Work instruction: Reproduce the section of the listing that begins at the line containing "SevenNet-l3i5 (machine-learned potential)" and finishes at the line containing "PET-OMat-S (machine-learned potential) run on As1". Include both end lines and nothing beyond them.

Records:
Simulation summary

[PBE0-D4//rev-vdW-DF2] solid C8H18Ge2 (SMILES [CH3][Ge]([CH3])([CH3])[C]#[C][Ge]([CH3])([CH3])[CH3]), hypothetical molecular crystal, P21/c, primitive cell containing 2 f.u., structure prototype: the Si analog (remark: the same calculation in rev-vdW-DF2 missed its lab check on differences between like compounds; melting and decomposition are ignored; a very soft mode may overstate the entropy and pressure): log10 VP (Pa, -50 °C) = -1.1, log10 VP (Pa, 0 °C) = 2.1, log10 VP (Pa, 25 °C) = 3.3, log10 VP (Pa, 50 °C) = 4.3, solid–vapour equilibrium temperature at 1 Torr = 273 K
[LDA on PBEsol geometries] Rh in Fm-3m, randomly placed interstitial O atoms, 2.9 per 100 lattice sites: Fermi-level DOS per atom = 1.3 states/(eV atom)
[HSE06 + Boltzmann transport with a constant relaxation time] barium copper phosphide (BaCu2P4) in Fddd, r2SCAN-relaxed structure, a < b < c (remark: the same calculation in r2SCAN missed its lab check on Hall coefficients for a constant mean free path; its Fermi surface is small, so slight doping could change this greatly): weak-field ordinary Hall coefficient at 295 K with the magnetic field along the a axis = -68.0 ×10⁻¹⁰ m³/C, ordinary Hall effect (OHE) coefficient in a weak b-axis magnetic field at 295 K (negative for electrons) = 144 ×10⁻¹⁰ m³/C, weak-field ordinary Hall constant at 295 K for a c-axis field (positive if hole-like) = 4.96 ×10⁻¹⁰ m³/C, orientation-averaged normal Hall coefficient at 295 K (low field, negative for n-type conduction) = 27.0 ×10⁻¹⁰ m³/C
[r²SCAN] InGaZnO4 quenched into the amorphous state at 3 K ps⁻¹, Ga atom (neighbours O at 1.83, 1.84 and 1.88 Å; nearest metal Zn at 2.97 Å; 1.6 Å from the defect) with the most spin in its sphere at an O vacancy (charge +1; the missing O was bonded to 2 Ga and 1 Zn; nearest metals Ga at 1.6 Å, Zn at 1.7 Å, Ga at 2.1 Å, Zn at 3.6 Å and Zn at 3.6 Å) (remark: a learned potential made the glass; this form is never the stable one in HSE06): l = 0 component of the spin population in the atom's PAW augmentation sphere = 0.075 electrons, spin-up minus spin-down p occupancy of the atom's PAW sphere = 0.102 electrons, n_d↑ − n_d↓ in the atom's PAW sphere = 0.009 electrons
[ωB97M(2)//PBE0-D3(BJ)] the gas-phase reaction ScCp2(NEt2) → ScCp2 + NEt2 (remark: not checked against measurements): ΔH_diss(298 K) of the bond = 325.8 kJ mol⁻¹
[r²SCAN+rVV10] otherwise H-covered 4H-SiC(0001) with bilayer steps, reaction SiCl2(g) → SiCl2* (addition to dangling bonds; the Si atom bridges the two sites) at two neighbouring atoms of a step's edge (bare C and bare C), 2.62 nm² cell (remark: not checked against measurements; one of the step's bonds has already formed; other bonds change too): ΔE_ads before reaction (negative if bound) = -2.39 eV
[r²SCAN] amorphous 5:1:3 indium-gallium-zinc oxide, Zn atom (bonded to 4 O; 2.79 Å from the defect) at an O vacancy (charge +2; the missing O was bonded to 2 In and 2 Zn; nearest metals Zn at 2.3 Å, In at 2.6 Å, Zn at 2.8 Å, In at 2.8 Å and Ga at 3.1 Å) (remark: not checked against measurements; a learned potential made the glass; includes a lasting rearrangement of the glass; without the cell's charged background, about 0.2 eV higher per unit of positive charge; with the core hole its sign may differ): initial-state ΔBE(Zn 1s) vs. the Zn mean in the defect-free film = 0.42 eV, initial-state Zn 1s core-level shift (CLS) from the same atom's binding energy in the pristine structure = 0.18 eV
[rev-vdW-DF2] atomic H on N(CH3)2-precovered Mo(110) (4.5 N(CH3)2/nm²), slab cell with a surface area of 1.12 nm² (remark: this method missed its lab check on clean surfaces): ΔE_form, H2(g) reference = -0.71 eV, shift in adsorption energy vs. the clean surface (positive if weaker) = 0.00 eV
[one-shot HSE06 on r²SCAN+rVV10 orbitals and geometries] free-standing Hf0.5Zr0.5O2 slab (parent phase: tetragonal P42/nmc, orientation: (110), cation layers: 6), top and bottom each with 1 NH instead of O per 26 Å² cell, alternating atomic layers of Hf and Zr, (hkl) in the 3.6 × 3.6 × 5.2 Å setting (remark: not checked against measurements; it may have no barrier to the lower form; sensitive to the arrangement of H; only metastable; the k-mesh can miss a band edge): average ionization potential of the two surfaces = 6.33 eV, EA (average of both surfaces) = 2.25 eV, theoretical band gap (counting any surface states) = 4.09 eV
[GGA-PBEsol] w-AlN:Lu with Lu at 50% of cation sites, zero pressure, one Al24Lu24N48 SQS (remark: the same calculation in r2SCAN+rVV10 missed its lab check): thickness coupling coefficient kt² = 28.5 %
[optB88-vdW//rev-vdW-DF2] AlH(CH3)2(ads) → Al(CH3)2(ads) + H(ads) on Al-terminated Al3Ti(110) (remark: this method puts whole depositions too far uphill): Δ_rE for separately adsorbed species = 0.02 eV
[transition-state theory on r²SCAN+rVV10] Si0.5Ge0.5(100)-2×1 capped with one Cl per dimer atom, etch step (*Si)SiCl3 → *SiCl + SiCl2(g) (SiCl2 leaving; once the site has reacted with 2 HCl), 1.22 nm² slab cell (remark: this method missed its lab check on barriers; includes the strain of a crowded layer; one random arrangement of the alloy): log10 of the barrier-crossing rate constant in s⁻¹ at 25 °C = -14.5, log10 of the barrier-crossing rate constant in s⁻¹ at 250 °C = -2.6, log10 of the barrier-crossing rate constant in s⁻¹ at 600 °C = 3.7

SevenNet-l3i5 (machine-learned potential) run on Cd2 Mg1 Te5 Zn2 in Imm2 finished: incompressibility = 38 GPa
PET-MAD-S 1.6 (machine-learned potential) run on ordered Sc₀.₈In₀.₂N in R3̄m finished: incompressibility = 197 GPa
PBE+D3(BJ) run on Ag1 Tl1 in Pm3̄m finished: incompressibility = 53 GPa
PET-OMAD-S (machine-learned potential) run on ordered Ta₀.₅Nb₀.₅C in P6̄m2 finished: incompressibility = 265 GPa
PET-OMat-S (machine-learned potential) run on Ru2 Sc1 Si2 Ta1 in Pmn2₁ finished: incompressibility = 193 GPa
DFT (PBE) run on Fe1 Ru1 Se2 Zr2 in R3m finished: incompressibility = 142 GPa
PET-OMat-S (machine-learned potential) run on Ge1 Ir1 Pt1 Si1 in P2₁/m finished: incompressibility = 177 GPa
DFT (PBEsol) run on Cd3 Hg3 S3 Se2 Te1 in P31m finished: incompressibility = 53 GPa
MACE-MPA-0 (machine-learned potential) run on Hg1 Mg5 S1 Se2 Te3 in Cm finished: incompressibility = 39 GPa
PET-OMat-S (machine-learned potential) run on Br1 Cl1 I2 In4 in Cm finished: incompressibility = 11 GPa
PET-OMat-S (machine-learned potential) run on As1 Li1 Mn1 O4 in I4̄ finished: incompressibility = 50 GPa
DFT (PBE) run on As2 In6 P3 Sb1 in P31m finished: incompressibility = 50 GPa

Computed values

rhombohedral antimony triselenide
functional: optB86b-vdW
density: 5.90 g/cm³
energy above competing phases: -43 meV/atom
states at Fermi level: 0.00 per eV per atom
observed: Sb2Se3 (orthorhombic, Pnma): density 5.89 g/cm³ (single crystal, 293 K)

LuRu3C (Pm-3m)
functional: DFT-r2SCAN
density: 11.76 g/cm³
energy above competing phases: -35 meV/atom
cohesive energy: 6.45 eV/atom
states at Fermi level: 0.46 per eV per atom

Li4CuSbO5 (C2/m)
functional: DFT-r2SCAN
density: 4.33 g/cm³
energy above competing phases: 44 meV/atom
cohesive energy: 4.23 eV/atom

Li2Ag (P-3m1)
functional: DFT-r2SCAN
density: 4.16 g/cm³
cohesive energy: 2.14 eV/atom
states at Fermi level: 0.336 per eV per atom

Pt2CuAg (P-3m1)
functional: DFT-PBEsol
density: 16.03 g/cm³
states at Fermi level: 0.40 per eV per atom

CsRuPt3P2 (P4/nmm)
functional: DFT-r2SCAN
density: 10.13 g/cm³
cohesive energy: 4.95 eV/atom
states at Fermi level: 0.332 per eV per atom

Ga2Sb2Te5 (P3m1)
functional: r2SCAN+rVV10
density: 5.90 g/cm³
energy above competing phases: 16 meV/atom
cohesive energy: 2.93 eV/atom

In5Sn3 (P2_1/m)
functional: DFT-r2SCAN
density: 5.95 g/cm³
cohesive energy: 2.68 eV/atom
states at Fermi level: 0.232 per eV per atom

Li2AgSb (F-43m)
functional: r2SCAN+rVV10
density: 5.67 g/cm³
energy above competing phases: 2 meV/atom
cohesive energy: 2.79 eV/atom

KMgBO3 (C2/m)
functional: r2SCAN+rVV10
density: 2.35 g/cm³
energy above competing phases: 72 meV/atom
cohesive energy: 5.53 eV/atom
observed: KMgBO3 (P213): density 2.543 g/cm³ (powder, X-ray density, X-ray diffraction)

RbSb(PF6)F3 (R3m)
functional: DFT-r2SCAN
density: 3.01 g/cm³
energy above competing phases: 41 meV/atom
cohesive energy: 4.02 eV/atom

LiCa2NTe (P4/mmm)
functional: DFT-r2SCAN
density: 3.74 g/cm³
energy above competing phases: 1 meV/atom
cohesive energy: 3.83 eV/atom

rhombohedral LAO (R-3c)
functional: DFT-r2SCAN
density: 6.51 g/cm³
energy above competing phases: -70 meV/atom
cohesive energy: 6.83 eV/atom
observed: density 6.51 g/cm³ (rhombohedral perovskite)

LaRhAl4Si2 (P4/mmm)
functional: DFT-r2SCAN
density: 4.64 g/cm³
energy above competing phases: -48 meV/atom
cohesive energy: 4.82 eV/atom
states at Fermi level: 0.30 per eV per atom

ZnInN (P4/nmm)
functional: r2SCAN+rVV10
density: 6.22 g/cm³
energy above competing phases: 122 meV/atom
cohesive energy: 3.02 eV/atom
states at Fermi level: 0.13 per eV per atom

CsNbSe2S (Cmc2_1)
functional: r2SCAN+rVV10
density: 4.67 g/cm³
cohesive energy: 4.42 eV/atom

3R-cuprous aluminate
functional: DFT-r2SCAN
density: 5.14 g/cm³
energy above competing phases: -29 meV/atom
cohesive energy: 5.58 eV/atom
observed: density 5.06 g/cm³ (delafossite)

LaScZr (R3m)
functional: DFT-r2SCAN
density: 5.56 g/cm³
states at Fermi level: 1.448 per eV per atom

LiTa3C4 (Pm-3m)
functional: DFT-r2SCAN
density: 11.52 g/cm³
energy above competing phases: 217 meV/atom
cohesive energy: 7.31 eV/atom
states at Fermi level: 0.34 per eV per atom

YbGa6 (P4/nbm)
functional: DFT-r2SCAN
density: 7.28 g/cm³
energy above competing phases: 6 meV/atom
cohesive energy: 3.03 eV/atom
states at Fermi level: 0.32 per eV per atom

Pt3CdIn5 (P3m1)
functional: DFT-r2SCAN
density: 10.74 g/cm³
energy above competing phases: 5 meV/atom
cohesive energy: 3.91 eV/atom
states at Fermi level: 0.38 per eV per atom

Li2Tm3PS4 (R-3m)
functional: DFT-r2SCAN
density: 5.61 g/cm³
energy above competing phases: 6 meV/atom

CaSnSiS4 (Pnma)
functional: DFT-r2SCAN
density: 2.91 g/cm³
energy above competing phases: 3 meV/atom
cohesive energy: 4.31 eV/atom

NaMgBi (Pnma)
functional: r2SCAN+rVV10
density: 5.15 g/cm³
cohesive energy: 2.34 eV/atom

TiOF2 (titanium oxydifluoride) (P4/mmm)
functional: vdW-DF3-opt2
density: 3.00 g/cm³
energy above competing phases: 106 meV/atom
observed: TiOF2 (cubic, Pm-3m): density 3.09 g/cm³ (X-ray diffraction)

Fe7N (C2/m)
functional: DFT-r2SCAN
density: 7.54 g/cm³
energy above competing phases: 33 meV/atom
cohesive energy: 4.71 eV/atom
states at Fermi level: 0.39 per eV per atom

LiGeCl3 (P6_3)
functional: DFT-r2SCAN
density: 2.50 g/cm³
energy above competing phases: 40 meV/atom
cohesive energy: 3.21 eV/atom

NaAlSe2 (I-42d)
functional: r2SCAN+rVV10
density: 3.37 g/cm³
energy above competing phases: -54 meV/atom
cohesive energy: 3.78 eV/atom

LiMn2CuAs2 (P4_2/nmc)
functional: DFT-r2SCAN
density: 5.37 g/cm³
cohesive energy: 3.41 eV/atom

Hg2CdSe (P4/mmm)
functional: r2SCAN+rVV10
density: 9.89 g/cm³
energy above competing phases: 212 meV/atom
cohesive energy: 1.53 eV/atom
states at Fermi level: 0.18 per eV per atom

Pt2SbTe (R-3m)
functional: r2SCAN+rVV10
density: 11.79 g/cm³
cohesive energy: 4.71 eV/atom
states at Fermi level: 0.48 per eV per atom

tetragonal copper cadmium germanium selenide
functional: r2SCAN+rVV10
density: 5.73 g/cm³
cohesive energy: 3.46 eV/atom
observed: density 5.707 g/cm³ (stannite, 300 K, X-ray)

Exercise response:
SevenNet-l3i5 (machine-learned potential) run on Cd2 Mg1 Te5 Zn2 in Imm2 finished: incompressibility = 38 GPa
PET-MAD-S 1.6 (machine-learned potential) run on ordered Sc₀.₈In₀.₂N in R3̄m finished: incompressibility = 197 GPa
PBE+D3(BJ) run on Ag1 Tl1 in Pm3̄m finished: incompressibility = 53 GPa
PET-OMAD-S (machine-learned potential) run on ordered Ta₀.₅Nb₀.₅C in P6̄m2 finished: incompressibility = 265 GPa
PET-OMat-S (machine-learned potential) run on Ru2 Sc1 Si2 Ta1 in Pmn2₁ finished: incompressibility = 193 GPa
DFT (PBE) run on Fe1 Ru1 Se2 Zr2 in R3m finished: incompressibility = 142 GPa
PET-OMat-S (machine-learned potential) run on Ge1 Ir1 Pt1 Si1 in P2₁/m finished: incompressibility = 177 GPa
DFT (PBEsol) run on Cd3 Hg3 S3 Se2 Te1 in P31m finished: incompressibility = 53 GPa
MACE-MPA-0 (machine-learned potential) run on Hg1 Mg5 S1 Se2 Te3 in Cm finished: incompressibility = 39 GPa
PET-OMat-S (machine-learned potential) run on Br1 Cl1 I2 In4 in Cm finished: incompressibility = 11 GPa
PET-OMat-S (machine-learned potential) run on As1 Li1 Mn1 O4 in I4̄ finished: incompressibility = 50 GPa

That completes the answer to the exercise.